WHAT TO DO> After locating the line that contains "average) 0.287 | - |" in the records below, write out exactly that line and each line after it through the one that contains "atom -0.075 % | - |", and nothing else.

Dataset excerpts>
------------------------------------
Computed values

Within DFT-HSE06, monoclinic Rb₂VSeS₂ in C2/m is found to have a calculated least direct gap of 2.16 eV and a calculated band gap with spin-orbit coupling of 1.98 eV.
monoclinic Ba₃CaSb₂O₉ in C2/c was studied in DFT-r2SCAN, where its mean Bader charge (Ba) equals 1.62 e, its mean Bader charge (Ca) equals 1.59 e, its mean Bader charge (Sb) equals 2.97 e and its mean Bader charge (O) equals -1.38 e.
Within r2SCAN+rVV10, rhombohedral Rb₄Ce₃ScSe₈ in R-3m is found to have a field gradient Vzz (Sc) of 0.29 ×10²¹ V/m², a field gradient's asymmetry (Sc) of 0.00, a quadrupole coupling size (Sc) of 1.57 MHz and a highest NQR line (Sc) of 0.336 MHz.
Within DFT-r2SCAN, Cu4O3 in I41/amd is found to have a mean Bader charge (Cu) of 0.84 e and a mean Bader charge (O) of -1.12 e.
{"compound": "(010) monoclinic GaIn₂YN₄ surface", "space_group": "Cm", "system": "3.6 Å thick", "method": "HSE06@PBE", "calculated min. direct gap [eV]": 2.499}
{"compound": "tetragonal IrSnO₄", "space_group": "I4₁md", "method": "DFT-PBEsol", "lattice constant a [Å]": 6.541, "length of lattice vector c [Å]": 6.420, "ρ [g/cm³]": 9.066, "average nearest-neighbor distance [Å]": 1.998, "shortest interatomic distance [Å]": 1.989}
{"compound": "Li4NH", "space_group": "I41/a", "system": "(001) surface, 4.9 Å film", "method": "DFT (LDA)", "electron affinity (EA) [eV]": 1.6}
{"compound": "rhombohedral InSe", "space_group": "R3m", "system": "nanosheet, 1L nanosheet", "method": "optB86b-vdW", "ionisation energy [eV]": 6.2}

A neutral Br vacancy defect (VBr) (3-fold site) in SrClBr (space group Pm) (24 atoms per supercell) was studied in DFT (PBEsol), where its computed widest gap near the Fermi level equals 3.642 eV and its computed gap between filled and empty levels equals 0.400 eV.

Within SCAN+rVV10, the (101) face of MnAu4Ag (space group P4/mmm) (9.4 Å thin film) (remark: not the ground state) is found to have a net magnetic moment of 0.75 μB/atom.

Within HSE06 hybrid DFT, a substitutional In impurity at the Ge site (InGe) in BaNi3Ge2 (space group P63/mmc) (1-in-12 replacement) is found to have a density of states within about 0.4 eV of the Fermi level of 0.452 states/eV per atom.

A substitutional Al impurity at the Si site (AlSi) (6-fold site) in ZrNi6Si4 (space group P-6m2) (1-in-12 replacement) was studied in DFT-LDA (remark: doubtful: it includes the strain energy of another functional's geometry), where its substitution energy equals 0.34 eV.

Calculated properties

| Formula | Space group | System | Functional | Remark | Result | experimental value |
|---|---|---|---|---|---|---|
| Y5Co2Cu | Fmmm | neutral B interstitial, 32-atom cell, from the pure elements | MS-B86bl | doubtful: it includes the strain energy of another functional's geometry | formation energy 0.32 eV | - |
| Sc3Cu2Zn | P4/mmm | - | PET-OMat-S (machine-learned potential) | - | elastic constant C44 51.66 GPa; Poisson's ratio (Hill average) 0.287 | - |
| Pd5Ge (palladium germanide) | C2/m | platinum on the palladium site (PtPd) (next to 2 Ge and 9 Pd), substitution level 1/30 | PBEsol | - | substitution energy 0.14 eV | - |
| ZrNb3Al2C2 (zirconium niobium aluminum carbide) | P3m1 | (11-20) surface plane, 7.8 Å thick | HSE06 | doubtful: it includes the strain energy of another functional's geometry | surface energy 2.60 J/m² | - |
| CdHgZn2Te2Se2 | Pm | - | Stillinger-Weber (force field) | - | shear modulus (Hill average) 24.05 GPa; Young's modulus (Hill average) 63.24 GPa; highest zone-centre vibration of the computed cell 301.3 cm⁻¹; energy of mixing from CdHgZn2Te4 and CdHgZn2Se4 in the Pm structure 7.828 meV/atom; Poisson's ratio (Hill average) 0.315; longitudinal speed of sound in a polycrystal 3.742 km/s | - |
| LaRhGe (lanthanum rhodium germanide) | C2/m | (010) surface plane, 8.8 Å thick | r2SCAN+SOC | - | surface energy 1.40 J/m² | - |
| Sc5Pd4Si6 (scandium palladium silicide) | Immm | silver on the palladium site (AgPd), 12.5% Ag-doped | HSE03 | doubtful: the average over energy may be far from the value at the Fermi level itself, and can even change the other way | density of states within about 0.4 eV of the Fermi level 0.244 states/eV per atom | - |
| BaAgBi intermetallic | P4/nmm | (100) surface plane, 12.4 Å thick | r2SCAN+D3(BJ)-ATM | - | electron affinity 3.07 eV | - |
| C15 NbCo2 | - | molybdenum on the niobium site (MoNb), substitution level 1/8 | MS-B86bl | - | density of states within about 0.4 eV of the Fermi level 1.447 states/eV per atom | - |
| TaW3S2Se6 | P-6m2 | arsenic on the selenium site (AsSe) (site 1 of 3), substitution level 1/18 | r2SCAN+D3(BJ) | - | lattice constant a 3.297 Å; lattice constant c 25.78 Å; mean distance from the doped site to its 3 nearest neighbours 2.562 Å; change in volume per atom -0.075 % | - |
| MgZn6S7 | R3m | neutral Zn vacancy (site 3 of 6), 42-atom cell | HSE06 | doubtful: the moment doesn't fit the electron count, so bands are partly filled on this k-mesh | calculated widest gap near the Fermi level 2.824 eV; calculated gap between filled and empty levels 0.000 eV; net spin moment of the cell 1 μB; largest spin moment on one atom 0.382 μB | - |
| AcAuAsH | P3m1 | neutral Au interstitial, 32-atom cell, from the pure elements | r2SCAN | - | formation energy 2.34 eV | - |
| wurtzite ZnS | P6_3mc | vanadium on the zinc site, substitution level 1/24 | HSE06 | doubtful | calculated widest gap near the Fermi level 2.028 eV | undoped ZnS (2H, P63mc): band gap 3.91 eV (2 K, gap at Gamma) |
| V2Mo2C3 (vanadium molybdenum carbide) | C2/m | (001) surface plane, 5.1 Å thick | PET-MAD-S 1.6 (machine-learned potential) | - | surface energy 2.55 J/m² | - |
| Pd4Te5S3 | P3m1 | neutral palladium vacancy (VPd) (site 4 of 4), simulation box of 36 atoms | HSE06 | - | density of states within about 0.4 eV of the Fermi level 0.384 states/eV per atom | - |
| Bi3SbO2S4 | Cm | - | PBEsol | - | onset of strong absorption (10 per μm) 1.865 eV; reflectance at 589 nm 44.91 %; refractive index at 589 nm 4.803; extinction coefficient at 589 nm 1.096; refractive index at 193 nm 1.174; extinction coefficient at 193 nm 1.911 | - |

{"compound": "SnCuZr₆", "space_group": "Pm3̄", "system": "uniaxially strained by +2% along [111]", "method": "r2SCAN meta-GGA", "density of states N(E) averaged over approximately EF ± 0.2 eV [states/eV per atom]": 0.694, "elastic strain energy [meV/atom]": 3.095, "longitudinal stress in uniaxial tension (+) or compression (−) [GPa]": 2.359}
------------------------------------
SOLVED PROBLEM>
| Sc3Cu2Zn | P4/mmm | - | PET-OMat-S (machine-learned potential) | - | elastic constant C44 51.66 GPa; Poisson's ratio (Hill average) 0.287 | - |
| Pd5Ge (palladium germanide) | C2/m | platinum on the palladium site (PtPd) (next to 2 Ge and 9 Pd), substitution level 1/30 | PBEsol | - | substitution energy 0.14 eV | - |
| ZrNb3Al2C2 (zirconium niobium aluminum carbide) | P3m1 | (11-20) surface plane, 7.8 Å thick | HSE06 | doubtful: it includes the strain energy of another functional's geometry | surface energy 2.60 J/m² | - |
| CdHgZn2Te2Se2 | Pm | - | Stillinger-Weber (force field) | - | shear modulus (Hill average) 24.05 GPa; Young's modulus (Hill average) 63.24 GPa; highest zone-centre vibration of the computed cell 301.3 cm⁻¹; energy of mixing from CdHgZn2Te4 and CdHgZn2Se4 in the Pm structure 7.828 meV/atom; Poisson's ratio (Hill average) 0.315; longitudinal speed of sound in a polycrystal 3.742 km/s | - |
| LaRhGe (lanthanum rhodium germanide) | C2/m | (010) surface plane, 8.8 Å thick | r2SCAN+SOC | - | surface energy 1.40 J/m² | - |
| Sc5Pd4Si6 (scandium palladium silicide) | Immm | silver on the palladium site (AgPd), 12.5% Ag-doped | HSE03 | doubtful: the average over energy may be far from the value at the Fermi level itself, and can even change the other way | density of states within about 0.4 eV of the Fermi level 0.244 states/eV per atom | - |
| BaAgBi intermetallic | P4/nmm | (100) surface plane, 12.4 Å thick | r2SCAN+D3(BJ)-ATM | - | electron affinity 3.07 eV | - |
| C15 NbCo2 | - | molybdenum on the niobium site (MoNb), substitution level 1/8 | MS-B86bl | - | density of states within about 0.4 eV of the Fermi level 1.447 states/eV per atom | - |
| TaW3S2Se6 | P-6m2 | arsenic on the selenium site (AsSe) (site 1 of 3), substitution level 1/18 | r2SCAN+D3(BJ) | - | lattice constant a 3.297 Å; lattice constant c 25.78 Å; mean distance from the doped site to its 3 nearest neighbours 2.562 Å; change in volume per atom -0.075 % | - |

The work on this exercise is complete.